- **Prompt**: Could you show each line of the records that contains the word "oxide"?
□ □ □ □
Calculated properties

Cu2CdSiS2Te2 [Fmm2]; PBEsol; hole effective mass mh* harmonically averaged over directions 0.443 m0; polycrystalline shear modulus in the Voigt-Reuss-Hill approximation 24.11 GPa; E_Hill 64.49 GPa; Hill-averaged Poisson ratio 0.337; polycrystalline longitudinal elastic wave velocity vl 4.275 km/s; S-wave velocity of the polycrystalline material 2.119 km/s
Mo₄SSe₅Te₂ [#6]; r2SCAN+SOC; hole effective mass mh* harmonically averaged over directions 1.179 m0
lithium calcium arsenide (LiCaAs) [#187]; M11-L (remark: doubtful); hole effective mass mh* harmonically averaged over directions 0.650 m0
cesium sodium magnesium antimonide (CsNaMg₂Sb₂) [#99]; r2SCAN; hole effective mass mh* harmonically averaged over directions 0.510 m0
CdZn₃SeTeS₂ [#25]; LDA (remark: doubtful); hole effective mass mh* harmonically averaged over directions 0.237 m0
Ba2ZrPdO6 [Fm-3m]; r2SCAN (remark: doubtful); hole effective mass mh* harmonically averaged over directions 2.585 m0
Rb2PdSeS [C2/m]; HSE06 (remark: doubtful); hole effective mass mh* harmonically averaged over directions 1.158 m0
In5P3As2 [I-4m2]; SOGGA (remark: doubtful: the gap is so narrow that the bands may be inverted); hole effective mass mh* harmonically averaged over directions 0.056 m0
CsRbLiGaH₆ [#156]; r2SCAN+SOC; hole effective mass mh* harmonically averaged over directions 0.896 m0
Ba5SrS2Se4 [C2/m]; HISS; hole effective mass mh* harmonically averaged over directions 0.525 m0; polycrystalline shear modulus in the Voigt-Reuss-Hill approximation 25.56 GPa; E_Hill 63.91 GPa; highest Γ-point phonon frequency of the simulation cell 203.6 cm-1; energy of mixing ΔE_mix (reference states: Ba₃SSe₂ and Sr₃SSe₂, both in space group Immm) 8.993 meV/atom; Hill-averaged Poisson ratio 0.250
cesium potassium selenide (CsK₃Se₂) [#115]; LDA; hole effective mass mh* harmonically averaged over directions 2.021 m0
SrSiTeO₆ [#188]; mBEEF; hole effective mass mh* harmonically averaged over directions 2.771 m0
CsRbCdBe₂O₄ [#8]; r2SCAN (remark: doubtful); hole effective mass mh* harmonically averaged over directions 2.706 m0
Sr₂Au₂SSeF₂ [#99]; r2SCAN; hole effective mass mh* harmonically averaged over directions 0.657 m0
MgZn₃SeTe₂S [#6]; PBEsol (remark: doubtful: the gap is so narrow that the bands may be inverted); hole effective mass mh* harmonically averaged over directions 0.219 m0
Ba2SbBr [R-3m]; PBEsol; hole effective mass mh* harmonically averaged over directions 0.539 m0; polycrystalline shear modulus in the Voigt-Reuss-Hill approximation 13.06 GPa; E_Hill 32.92 GPa; single-crystal elastic constant C11 45.87 GPa; single-crystal elastic constant C12 16.02 GPa
GaAlB₂As₂P₂ [#6]; r2SCAN; hole effective mass mh* harmonically averaged over directions 0.247 m0; highest Γ-point phonon frequency of the simulation cell 683.7 cm-1; energy of mixing ΔE_mix (reference states: GaAlB₂P₄ and GaAlB₂As₄, both in space group Pm) 11.43 meV/atom
BiSbSiO₅ [#8]; HLE17 (remark: doubtful); hole effective mass mh* harmonically averaged over directions 1.853 m0
PbCd₂SSe₂ [#156]; r2SCAN; hole effective mass mh* harmonically averaged over directions 0.461 m0
ScAs3S6 [R3m]; r2SCAN+D3(BJ); hole effective mass mh* harmonically averaged over directions 0.934 m0
copper zinc aluminum sulfide (CuZn₂AlS₄) [#121]; PBEsol; hole effective mass mh* harmonically averaged over directions 0.570 m0; polycrystalline shear modulus in the Voigt-Reuss-Hill approximation 35.42 GPa; E_Hill 93.23 GPa; single-crystal elastic constant C11 112.9 GPa; single-crystal elastic constant C12 68.80 GPa
MgZnGe₂O₆ [#15]; rMS-RPBEl (remark: doubtful); hole effective mass mh* harmonically averaged over directions 2.777 m0
MgZn5Se6 [Cm]; HSE06; hole effective mass mh* harmonically averaged over directions 0.342 m0; energy of mixing ΔE_mix (reference states: MgSe and ZnSe, both in space group R3m) 6.598 meV/atom
TeSe3O8 [Pm]; HSE06+D3(BJ); hole effective mass mh* harmonically averaged over directions 1.429 m0; highest Γ-point phonon frequency of the simulation cell 957.8 cm-1
barium hafnium bismuth oxide (BaHfBi₂O₈) [#12]; HLE17 (remark: doubtful); hole effective mass mh* harmonically averaged over directions 2.986 m0
MgCd2ZnTe4 [Pmm2]; PBEsol; hole effective mass mh* harmonically averaged over directions 0.220 m0; polycrystalline shear modulus in the Voigt-Reuss-Hill approximation 15.10 GPa; E_Hill 40.43 GPa; Hill-averaged Poisson ratio 0.339; polycrystalline longitudinal elastic wave velocity vl 3.417 km/s
Na₂ScO₆Br [#148]; PBEsol; hole effective mass mh* harmonically averaged over directions 3.387 m0; polycrystalline shear modulus in the Voigt-Reuss-Hill approximation 72.75 GPa; E_Hill 183.6 GPa; single-crystal elastic constant C11 241.6 GPa; single-crystal elastic constant C12 80.98 GPa
SbInS₃ [#11]; PBEsol; hole effective mass mh* harmonically averaged over directions 0.637 m0; polycrystalline shear modulus in the Voigt-Reuss-Hill approximation 13.89 GPa; E_Hill 35.26 GPa; highest Γ-point phonon frequency of the simulation cell 288.7 cm-1; Hill-averaged Poisson ratio 0.269; polycrystalline longitudinal elastic wave velocity vl 3.101 km/s
Au₂SiS₃ [#9]; PBEsol; hole effective mass mh* harmonically averaged over directions 0.571 m0; polycrystalline shear modulus in the Voigt-Reuss-Hill approximation 13.44 GPa; E_Hill 32.91 GPa; Hill-averaged Poisson ratio 0.225; polycrystalline longitudinal elastic wave velocity vl 2.344 km/s
barium gallium oxide (Ba₂Ga₂O₅) [#12]; r2SCAN (remark: doubtful); hole effective mass mh* harmonically averaged over directions 1.401 m0
LaSc₂H₃At₆ [#8]; r2SCAN+D3(BJ); hole effective mass mh* harmonically averaged over directions 1.019 m0
InAl6P4Sb3 [Cm]; vdW-DF-C09; hole effective mass mh* harmonically averaged over directions 0.328 m0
□ □ □ □
- **Exercise response**:
barium hafnium bismuth oxide (BaHfBi₂O₈) [#12]; HLE17 (remark: doubtful); hole effective mass mh* harmonically averaged over directions 2.986 m0
barium gallium oxide (Ba₂Ga₂O₅) [#12]; r2SCAN (remark: doubtful); hole effective mass mh* harmonically averaged over directions 1.401 m0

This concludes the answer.